### Instructions for the task
Output exactly, please, the lines of the records below from the one containing "is 1.40 eV." through the final line.

### Dataset extract
---

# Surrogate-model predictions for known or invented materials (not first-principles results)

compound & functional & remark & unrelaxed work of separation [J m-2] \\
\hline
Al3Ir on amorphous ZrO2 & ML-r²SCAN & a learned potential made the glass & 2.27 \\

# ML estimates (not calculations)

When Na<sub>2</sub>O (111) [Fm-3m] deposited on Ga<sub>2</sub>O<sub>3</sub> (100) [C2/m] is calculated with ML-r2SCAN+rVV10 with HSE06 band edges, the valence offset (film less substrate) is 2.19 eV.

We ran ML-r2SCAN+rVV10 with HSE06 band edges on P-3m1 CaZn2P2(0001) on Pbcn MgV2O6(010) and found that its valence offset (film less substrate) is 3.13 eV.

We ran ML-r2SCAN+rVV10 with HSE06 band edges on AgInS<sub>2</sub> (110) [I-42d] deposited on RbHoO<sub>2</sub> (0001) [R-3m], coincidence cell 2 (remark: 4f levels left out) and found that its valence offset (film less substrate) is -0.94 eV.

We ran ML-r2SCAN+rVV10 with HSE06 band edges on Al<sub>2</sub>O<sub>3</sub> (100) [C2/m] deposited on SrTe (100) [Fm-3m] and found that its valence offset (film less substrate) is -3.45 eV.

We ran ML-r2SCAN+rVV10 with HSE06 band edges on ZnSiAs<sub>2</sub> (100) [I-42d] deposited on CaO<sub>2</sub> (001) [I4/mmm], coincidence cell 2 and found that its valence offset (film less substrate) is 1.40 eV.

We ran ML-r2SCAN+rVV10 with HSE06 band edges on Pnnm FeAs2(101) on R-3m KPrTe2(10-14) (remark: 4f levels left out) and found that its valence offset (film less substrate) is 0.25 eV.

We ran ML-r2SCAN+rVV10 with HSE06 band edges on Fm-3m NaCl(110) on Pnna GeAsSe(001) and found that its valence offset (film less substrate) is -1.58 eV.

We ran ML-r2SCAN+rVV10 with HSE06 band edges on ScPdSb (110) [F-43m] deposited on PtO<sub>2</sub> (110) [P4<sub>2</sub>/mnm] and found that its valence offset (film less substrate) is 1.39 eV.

---

### Your response
We ran ML-r2SCAN+rVV10 with HSE06 band edges on ZnSiAs<sub>2</sub> (100) [I-42d] deposited on CaO<sub>2</sub> (001) [I4/mmm], coincidence cell 2 and found that its valence offset (film less substrate) is 1.40 eV.

We ran ML-r2SCAN+rVV10 with HSE06 band edges on Pnnm FeAs2(101) on R-3m KPrTe2(10-14) (remark: 4f levels left out) and found that its valence offset (film less substrate) is 0.25 eV.

We ran ML-r2SCAN+rVV10 with HSE06 band edges on Fm-3m NaCl(110) on Pnna GeAsSe(001) and found that its valence offset (film less substrate) is -1.58 eV.

We ran ML-r2SCAN+rVV10 with HSE06 band edges on ScPdSb (110) [F-43m] deposited on PtO<sub>2</sub> (110) [P4<sub>2</sub>/mnm] and found that its valence offset (film less substrate) is 1.39 eV.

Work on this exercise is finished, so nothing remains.